▶ _Prompt_:
Return the run of lines below that opens with the line containing "O -7.077 2.651 -3.289" and closes with the line containing "La -8.487 4.919 3.501", keeping each one exact.

(Dataset entries)
Relaxed point defects in La4Ti3O12 (R-3)

Each is one defect in a periodic cell, named by the atoms that it adds and removes. Nearby atoms may have rearranged, and its site needn't be the most stable one. Unless it was free, the lattice is the bulk crystal's, which may come from another functional.

One interstitial N atom (La16NO48Ti12, atomic moments summing to 0.7 μB), loosely relaxed in r2SCAN:
77
Lattice="-5.5623 -3.2114 8.7376 0 6.4228 8.7376 -5.5623 3.2114 -8.7376" pbc="T T T"
La -5.589 3.224 -5.27
O -4.352 2.118 -3.252
O -5.14 4.808 -3.268
O -7.086 2.75 -3.213
Ti -8.316 1.605 -2.364
Ti -2.763 1.613 -2.397
Ti -5.57 6.435 -2.416
La -5.528 3.258 -1.354
O -6.925 5.337 -1.352
O -9.534 0.481 -1.091
O -3.999 0.534 -1.112
O -1.198 1.071 -1.113
O -3.094 3.224 -1.108
O -5.903 8.018 -1.103
O -6.757 1.128 -1.004
O -8.62 3.168 -1.034
O -4.109 5.86 -1.017
Ti -5.512 0.027 -0.009
Ti -2.775 4.788 -0.003
N -6.681 3.801 0.878
La -8.383 1.438 1.185
O -5.126 1.5 1.187
La -2.722 1.589 1.193
O -4.195 4.313 1.223
La -5.492 6.417 1.222
O -7.846 3.817 1.521
Ti -5.454 3.152 2.481
O -8.729 0.014 3.174
O -3.086 0.004 3.186
O -6.746 2 3.192
O -1.201 2.078 3.166
O -9.516 2.724 3.177
O -5.941 4.799 3.21
O -3.994 6.852 3.187
O -6.712 7.488 3.188
O -3.856 2.674 3.261
La -2.696 4.795 3.443
La -5.482 -0.046 3.496
La -8.366 4.88 3.686
La -8.303 1.566 5.143
La -2.74 1.649 5.209
La -5.474 6.411 5.199
O -1.535 3.802 5.422
O -4.352 -1.132 5.547
O -7.085 -0.487 5.499
O -5.172 1.562 5.526
O -7.168 3.685 5.521
O -4.307 4.325 5.504
O -2.433 6.4 5.517
O -9.857 4.387 5.572
O -7.87 6.394 5.588
Ti -5.552 3.203 6.337
La -5.543 0.018 7.543
La -2.778 4.808 7.51
O -6.818 2.148 7.64
O -4.03 2.705 7.63
La -8.318 4.763 7.553
O -5.867 4.836 7.623
Ti -2.818 1.633 8.664
Ti -11.113 6.397 8.709
O -4.585 1.099 9.604
O -2.395 3.199 9.727
O -4.242 5.296 9.748
O -5.222 -1.651 9.802
O -7.148 0.509 9.818
O -7.998 3.235 9.798
O -9.838 5.334 9.783
O -7.038 5.854 9.846
O -1.484 5.89 9.825
La -5.555 3.235 9.902
Ti -5.502 0.031 11.062
Ti -8.309 4.778 11.12
Ti -2.747 4.795 11.082
O -5.849 1.657 11.909
O -3.992 3.717 11.939
O -6.733 4.286 11.97
La -5.602 3.214 13.978

One interstitial N atom (La16NO48Ti12, charge +2, atomic moments summing to 0.8 μB), loosely relaxed in r2SCAN:
77
Lattice="-5.5623 -3.2114 8.7376 0 6.4228 8.7376 -5.5623 3.2114 -8.7376" pbc="T T T"
La -5.547 3.251 -5.317
O -4.317 2.181 -3.224
O -7.02 2.607 -3.211
O -5.301 4.789 -3.236
Ti -2.743 1.657 -2.392
Ti -5.578 6.44 -2.373
Ti -8.369 1.599 -2.349
La -5.525 3.217 -1.213
O -9.597 0.541 -1.076
O -4.036 0.56 -1.062
O -8.626 3.213 -1.109
O -3.099 3.193 -1.055
O -6.812 5.321 -1.092
O -4.074 5.832 -1.054
O -5.877 8.046 -1.101
O -6.791 1.081 -1.011
O -1.223 1.137 -1.042
Ti -5.545 0.059 0.026
O -7.058 3.688 1.029
La -2.736 1.628 1.14
O -5.157 1.527 1.22
La -8.389 1.583 1.18
O -4.256 4.194 1.218
La -5.568 6.393 1.198
Ti -5.742 3.27 2.315
O -6.907 1.995 3.099
O -6.737 7.56 3.141
O -8.748 0.007 3.191
O -3.146 0.055 3.17
O -1.314 2.126 3.185
O -9.56 2.703 3.215
O -6.053 4.869 3.173
O -4.047 6.88 3.197
La -5.593 -0.14 3.363
O -3.988 2.748 3.612
La -8.447 4.852 3.551
La -2.714 4.946 3.634
N -5.058 2.723 4.443
La -8.382 1.593 5.186
O -5.111 1.572 5.161
La -5.63 6.599 5.171
La -2.535 1.478 5.304
O -4.359 -1.044 5.546
O -7.069 -0.416 5.535
O -9.895 4.337 5.549
O -8.037 6.389 5.549
O -7.216 3.73 5.561
O -1.634 3.712 5.556
O -2.318 6.431 5.569
O -4.354 4.673 5.67
Ti -5.606 3.447 6.412
O -4.029 2.613 7.502
La -2.78 4.855 7.542
La -5.547 0.015 7.573
O -6.81 2.082 7.553
La -8.406 4.806 7.564
O -5.952 4.76 7.719
Ti -8.32 1.6 8.736
Ti -2.824 1.639 8.689
Ti -0.02 6.413 8.735
O -7.028 0.54 9.749
O -4.317 1.052 9.786
O -8.028 3.207 9.768
O -2.505 3.172 9.791
O -9.908 5.317 9.803
O -4.342 5.299 9.792
O -1.586 5.891 9.765
O -5.27 -1.668 9.882
O -7.088 5.892 9.878
La -5.579 3.2 9.952
Ti -5.582 0.01 11.126
Ti -8.377 4.811 11.096
Ti -2.793 4.852 11.097
O -6.81 4.22 11.949
O -5.88 1.644 11.961
O -4.054 3.745 11.95
La -5.512 3.267 14.015

One interstitial N atom (La16NO48Ti12, charge +4, atomic moments summing to 0.8 μB), loosely relaxed in r2SCAN:
77
Lattice="-5.5623 -3.2114 8.7376 0 6.4228 8.7376 -5.5623 3.2114 -8.7376" pbc="T T T"
La -5.563 3.21 -5.29
O -4.325 2.178 -3.285
O -7.077 2.651 -3.289
O -5.292 4.801 -3.281
Ti -8.326 1.589 -2.404
Ti -2.775 1.639 -2.403
Ti -5.594 6.417 -2.401
La -5.564 3.209 -1.453
O -9.605 0.563 -1.11
O -4.086 0.581 -1.101
O -1.245 1.049 -1.104
O -6.839 1.067 -1.052
O -3.072 3.194 -1.063
O -8.588 3.265 -1.121
O -4.013 5.819 -1.099
O -5.839 8.052 -1.13
O -6.784 5.393 -1.045
O -5.191 1.967 0.964
O -6.822 3.504 0.96
O -4.673 4.149 0.964
La -8.347 1.513 1.201
La -2.701 1.646 1.193
La -5.64 6.467 1.201
N -5.562 3.206 1.302
O -3.151 0.088 3.146
O -8.722 -0.001 3.157
O -6.75 1.919 3.237
O -1.207 2.088 3.164
O -9.475 2.684 3.152
O -3.85 2.83 3.235
O -6.087 4.887 3.232
O -4.071 6.873 3.16
O -6.772 7.548 3.161
La -5.586 -0.174 3.514
La -8.487 4.919 3.501
La -2.627 4.896 3.51
Ti -5.563 3.213 3.81
La -8.398 1.562 5.124
La -2.713 1.587 5.126
La -5.579 6.493 5.129
O -5.143 1.725 5.377
O -7.057 3.595 5.369
O -4.482 4.317 5.367
O -4.378 -1.066 5.548
O -7.069 -0.474 5.522
O -1.614 3.753 5.521
O -9.857 4.31 5.543
O -8.012 6.36 5.523
O -2.453 6.382 5.553
Ti -5.561 3.214 6.476
La -5.503 -0.095 7.514
La -8.46 4.816 7.508
La -2.726 4.926 7.511
O -6.745 2.097 7.627
O -3.995 2.765 7.627
O -5.951 4.813 7.605
Ti -8.232 1.619 8.611
Ti -2.85 1.698 8.609
Ti -5.607 6.322 8.609
O -4.287 1.045 9.749
O -4.328 5.385 9.743
O -5.27 -1.61 9.785
O -8.071 3.154 9.786
O -9.858 5.346 9.757
O -1.548 5.852 9.762
O -7.147 0.584 9.853
O -2.507 3.115 9.885
O -7.015 5.896 9.873
La -5.563 3.211 10
Ti -5.51 -0.014 11.091
Ti -8.385 4.774 11.097
Ti -2.8 4.87 11.093
O -5.758 1.633 11.948
O -4.104 3.836 11.954
O -6.834 4.17 11.959
La -5.563 3.209 14.031
Ti -5.56 3.21 17.457

One interstitial N atom (La44NO132Ti33, charge -1), relaxed in r2SCAN:
210
Lattice="-11.1246 -3.2114 8.7376 -2.7811 -11.2399 -8.7376 11.1246 -9.6342 0" pbc="T T T"
O 4.04 -16.612 -7.641
O 0.315 -14.483 -7.645
O -1.688 -12.327 -7.592
La 5.561 -19.253 -7.544
La 2.775 -14.51 -7.542
Ti 8.338 -17.666 -6.352
Ti 0.01 -12.808 -6.366
Ti 2.786 -17.667 -6.344
O 5.206 -20.823 -5.557
O -3.96 -13.312 -5.556
O 1.54 -18.8 -5.528
O 7.106 -18.794 -5.517
O 4.378 -18.159 -5.504
O 2.398 -16.019 -5.538
O 7.978 -16.032 -5.527
O -1.252 -13.991 -5.541
O 4.347 -14.02 -5.516
O 1.542 -13.335 -5.501
O -0.368 -11.19 -5.512
O -1.179 -8.52 -5.519
La 2.789 -20.855 -5.243
La 5.578 -16.063 -5.218
La -0.01 -16.02 -5.223
La -2.776 -11.233 -5.23
La 2.746 -11.191 -5.01
La -2.774 -14.428 -3.553
La 0.011 -19.261 -3.519
La 2.78 -14.478 -3.521
La 8.341 -14.458 -3.505
La -5.574 -9.655 -3.517
La -0.057 -9.604 -3.487
O -7.13 -12.248 -3.305
O 1.231 -21.346 -3.212
O -2.392 -19.291 -3.192
O 3.141 -19.286 -3.208
O -4.387 -17.176 -3.211
O 6.725 -17.175 -3.191
O 1.177 -17.149 -3.201
O -1.561 -16.494 -3.191
O 4.007 -16.512 -3.191
O -5.165 -14.462 -3.25
O 0.376 -14.467 -3.194
O 5.933 -14.487 -3.176
O -1.599 -12.328 -3.212
O -4.312 -11.713 -3.186
O 6.79 -11.705 -3.168
O -2.426 -9.665 -3.19
O 1.177 -7.541 -3.194
O -1.553 -6.897 -3.193
O 3.929 -12.384 -3.149
O 1.212 -11.653 -3.134
O 3.206 -9.659 -3.135
Ti 0 -22.481 -2.378
Ti -2.779 -17.655 -2.374
Ti 2.776 -17.667 -2.373
Ti 5.561 -12.857 -2.352
Ti -5.601 -12.835 -2.407
Ti -0.022 -12.842 -2.361
Ti -2.8 -8.03 -2.365
Ti 2.783 -8.009 -2.354
La -5.582 -16.011 -1.293
O -6.961 -13.911 -1.341
La -2.782 -20.878 -1.193
La 5.552 -16.067 -1.186
La -0.004 -16.037 -1.191
La -8.348 -11.266 -1.203
La -2.816 -11.267 -1.175
La 2.772 -11.238 -1.15
La 8.339 -11.236 -1.189
La -0.006 -6.422 -1.193
O -0.334 -20.86 -1.089
O -4 -18.752 -1.079
O 1.557 -18.753 -1.086
O -1.22 -18.159 -1.065
O 2.456 -16.044 -1.066
O -12.399 -13.938 -1.086
O -1.256 -13.915 -1.112
O -9.609 -13.366 -1.092
O 7.11 -13.357 -1.054
O -5.904 -11.237 -1.088
O 5.218 -11.222 -1.073
O -4.004 -9.12 -1.063
O 1.541 -9.12 -1.068
O 7.089 -9.116 -1.083
O -6.785 -8.551 -1.074
O -1.223 -8.545 -1.073
O -3.123 -6.419 -1.074
O 2.434 -6.429 -1.073
O -1.239 -4.306 -1.076
O 1.552 -3.731 -1.078
O -0.337 -1.602 -1.098
O -6.771 -18.176 -1.044
O -8.674 -16.111 -1
O -3.134 -16.059 -1.044
O 4.354 -13.935 -1.04
O -4.108 -13.42 -1.004
O 1.545 -13.368 -1.049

▶ _Completed exercise_:
O -7.077 2.651 -3.289
O -5.292 4.801 -3.281
Ti -8.326 1.589 -2.404
Ti -2.775 1.639 -2.403
Ti -5.594 6.417 -2.401
La -5.564 3.209 -1.453
O -9.605 0.563 -1.11
O -4.086 0.581 -1.101
O -1.245 1.049 -1.104
O -6.839 1.067 -1.052
O -3.072 3.194 -1.063
O -8.588 3.265 -1.121
O -4.013 5.819 -1.099
O -5.839 8.052 -1.13
O -6.784 5.393 -1.045
O -5.191 1.967 0.964
O -6.822 3.504 0.96
O -4.673 4.149 0.964
La -8.347 1.513 1.201
La -2.701 1.646 1.193
La -5.64 6.467 1.201
N -5.562 3.206 1.302
O -3.151 0.088 3.146
O -8.722 -0.001 3.157
O -6.75 1.919 3.237
O -1.207 2.088 3.164
O -9.475 2.684 3.152
O -3.85 2.83 3.235
O -6.087 4.887 3.232
O -4.071 6.873 3.16
O -6.772 7.548 3.161
La -5.586 -0.174 3.514
La -8.487 4.919 3.501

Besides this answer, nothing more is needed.